* Problem to solve: Search the data for the word "Cell" and copy every line that contains it.

-- Source data follows --

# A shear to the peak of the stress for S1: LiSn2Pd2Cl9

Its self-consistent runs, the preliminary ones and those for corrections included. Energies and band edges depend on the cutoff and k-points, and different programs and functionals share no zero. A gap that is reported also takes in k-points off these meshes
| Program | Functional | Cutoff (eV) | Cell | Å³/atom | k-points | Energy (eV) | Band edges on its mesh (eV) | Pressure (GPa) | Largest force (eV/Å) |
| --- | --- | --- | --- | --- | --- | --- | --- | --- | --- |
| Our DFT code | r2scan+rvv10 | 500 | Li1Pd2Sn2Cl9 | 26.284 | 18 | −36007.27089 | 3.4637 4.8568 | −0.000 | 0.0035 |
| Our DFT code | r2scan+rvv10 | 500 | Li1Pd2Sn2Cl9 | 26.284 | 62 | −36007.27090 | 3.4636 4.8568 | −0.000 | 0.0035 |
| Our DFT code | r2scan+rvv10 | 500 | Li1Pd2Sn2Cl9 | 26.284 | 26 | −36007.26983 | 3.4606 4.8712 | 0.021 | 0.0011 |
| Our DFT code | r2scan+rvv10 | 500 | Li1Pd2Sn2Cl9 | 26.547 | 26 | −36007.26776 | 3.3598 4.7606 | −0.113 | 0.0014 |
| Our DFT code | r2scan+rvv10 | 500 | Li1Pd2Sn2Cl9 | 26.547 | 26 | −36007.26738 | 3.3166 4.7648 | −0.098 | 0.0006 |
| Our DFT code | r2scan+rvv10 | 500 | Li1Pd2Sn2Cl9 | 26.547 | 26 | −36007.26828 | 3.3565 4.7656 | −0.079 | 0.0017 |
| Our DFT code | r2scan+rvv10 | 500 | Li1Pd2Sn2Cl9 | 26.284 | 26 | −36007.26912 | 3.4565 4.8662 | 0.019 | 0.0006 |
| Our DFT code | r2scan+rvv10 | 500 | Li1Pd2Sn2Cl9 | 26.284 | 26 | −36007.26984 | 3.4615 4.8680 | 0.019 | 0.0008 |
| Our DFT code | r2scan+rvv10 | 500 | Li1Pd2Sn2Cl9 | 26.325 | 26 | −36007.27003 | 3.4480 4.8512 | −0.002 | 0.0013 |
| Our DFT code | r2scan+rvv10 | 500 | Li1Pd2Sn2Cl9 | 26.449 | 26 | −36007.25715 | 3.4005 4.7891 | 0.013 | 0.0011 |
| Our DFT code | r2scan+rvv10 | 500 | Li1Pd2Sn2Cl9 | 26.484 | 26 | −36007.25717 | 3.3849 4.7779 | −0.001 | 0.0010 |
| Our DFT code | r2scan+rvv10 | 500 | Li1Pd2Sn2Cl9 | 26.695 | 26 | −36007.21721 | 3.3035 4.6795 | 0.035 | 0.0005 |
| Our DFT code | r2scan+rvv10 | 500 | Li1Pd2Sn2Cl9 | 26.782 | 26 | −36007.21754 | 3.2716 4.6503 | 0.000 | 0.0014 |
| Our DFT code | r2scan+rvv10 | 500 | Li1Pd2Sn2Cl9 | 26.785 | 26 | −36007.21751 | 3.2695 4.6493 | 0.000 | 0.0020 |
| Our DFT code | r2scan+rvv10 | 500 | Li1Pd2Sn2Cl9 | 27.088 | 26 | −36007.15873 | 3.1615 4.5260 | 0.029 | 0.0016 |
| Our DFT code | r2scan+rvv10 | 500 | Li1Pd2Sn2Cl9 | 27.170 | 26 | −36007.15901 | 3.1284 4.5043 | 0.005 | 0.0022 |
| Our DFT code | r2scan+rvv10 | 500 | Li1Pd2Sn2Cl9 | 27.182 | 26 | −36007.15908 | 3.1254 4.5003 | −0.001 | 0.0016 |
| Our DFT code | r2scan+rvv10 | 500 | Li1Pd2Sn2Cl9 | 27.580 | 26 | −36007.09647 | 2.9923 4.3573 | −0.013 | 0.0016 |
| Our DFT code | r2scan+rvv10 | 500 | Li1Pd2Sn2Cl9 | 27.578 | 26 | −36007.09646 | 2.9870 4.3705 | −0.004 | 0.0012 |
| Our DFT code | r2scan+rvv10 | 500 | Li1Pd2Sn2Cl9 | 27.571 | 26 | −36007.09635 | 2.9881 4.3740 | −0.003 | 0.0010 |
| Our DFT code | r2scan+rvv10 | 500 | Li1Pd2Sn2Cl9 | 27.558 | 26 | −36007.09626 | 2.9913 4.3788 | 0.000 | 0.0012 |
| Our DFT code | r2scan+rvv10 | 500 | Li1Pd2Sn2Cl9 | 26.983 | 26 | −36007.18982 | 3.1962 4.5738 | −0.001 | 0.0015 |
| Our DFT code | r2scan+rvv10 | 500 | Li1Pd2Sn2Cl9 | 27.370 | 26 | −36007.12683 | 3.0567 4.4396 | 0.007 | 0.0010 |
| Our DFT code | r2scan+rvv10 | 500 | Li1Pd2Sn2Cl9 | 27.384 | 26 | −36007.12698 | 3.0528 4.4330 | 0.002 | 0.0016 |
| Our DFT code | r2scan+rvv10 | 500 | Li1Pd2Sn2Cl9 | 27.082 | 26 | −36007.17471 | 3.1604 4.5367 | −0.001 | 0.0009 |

-- Source data concluded --
-- Source data follows --

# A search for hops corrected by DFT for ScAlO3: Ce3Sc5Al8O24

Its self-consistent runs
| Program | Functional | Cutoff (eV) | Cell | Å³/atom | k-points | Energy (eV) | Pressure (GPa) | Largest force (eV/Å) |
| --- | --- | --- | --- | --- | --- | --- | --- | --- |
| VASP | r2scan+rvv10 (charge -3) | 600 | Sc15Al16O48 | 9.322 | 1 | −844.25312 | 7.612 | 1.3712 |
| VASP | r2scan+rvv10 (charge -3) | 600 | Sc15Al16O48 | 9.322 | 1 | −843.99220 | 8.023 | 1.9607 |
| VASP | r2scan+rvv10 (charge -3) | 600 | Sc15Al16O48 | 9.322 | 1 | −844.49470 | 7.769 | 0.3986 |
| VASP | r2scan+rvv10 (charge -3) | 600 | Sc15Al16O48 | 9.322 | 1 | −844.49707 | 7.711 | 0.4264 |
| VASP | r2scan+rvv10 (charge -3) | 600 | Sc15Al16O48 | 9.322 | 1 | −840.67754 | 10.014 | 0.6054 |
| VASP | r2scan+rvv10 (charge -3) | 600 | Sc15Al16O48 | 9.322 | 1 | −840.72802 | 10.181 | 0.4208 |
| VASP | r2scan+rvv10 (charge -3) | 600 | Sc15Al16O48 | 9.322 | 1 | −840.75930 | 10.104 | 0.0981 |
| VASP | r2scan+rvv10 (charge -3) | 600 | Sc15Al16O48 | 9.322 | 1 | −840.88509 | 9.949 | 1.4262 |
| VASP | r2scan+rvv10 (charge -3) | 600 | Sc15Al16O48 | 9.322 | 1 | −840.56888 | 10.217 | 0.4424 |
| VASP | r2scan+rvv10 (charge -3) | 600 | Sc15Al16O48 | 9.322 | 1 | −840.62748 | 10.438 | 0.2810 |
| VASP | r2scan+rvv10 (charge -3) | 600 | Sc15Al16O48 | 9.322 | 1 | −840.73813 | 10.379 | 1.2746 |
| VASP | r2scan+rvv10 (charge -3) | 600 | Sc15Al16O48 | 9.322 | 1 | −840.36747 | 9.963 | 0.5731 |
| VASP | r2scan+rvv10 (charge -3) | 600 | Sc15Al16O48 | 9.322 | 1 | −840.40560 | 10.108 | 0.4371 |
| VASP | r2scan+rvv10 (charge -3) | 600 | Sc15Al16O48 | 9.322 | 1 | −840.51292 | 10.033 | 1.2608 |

-- Source data concluded --

* Problem solution:
| Program | Functional | Cutoff (eV) | Cell | Å³/atom | k-points | Energy (eV) | Band edges on its mesh (eV) | Pressure (GPa) | Largest force (eV/Å) |
| Program | Functional | Cutoff (eV) | Cell | Å³/atom | k-points | Energy (eV) | Pressure (GPa) | Largest force (eV/Å) |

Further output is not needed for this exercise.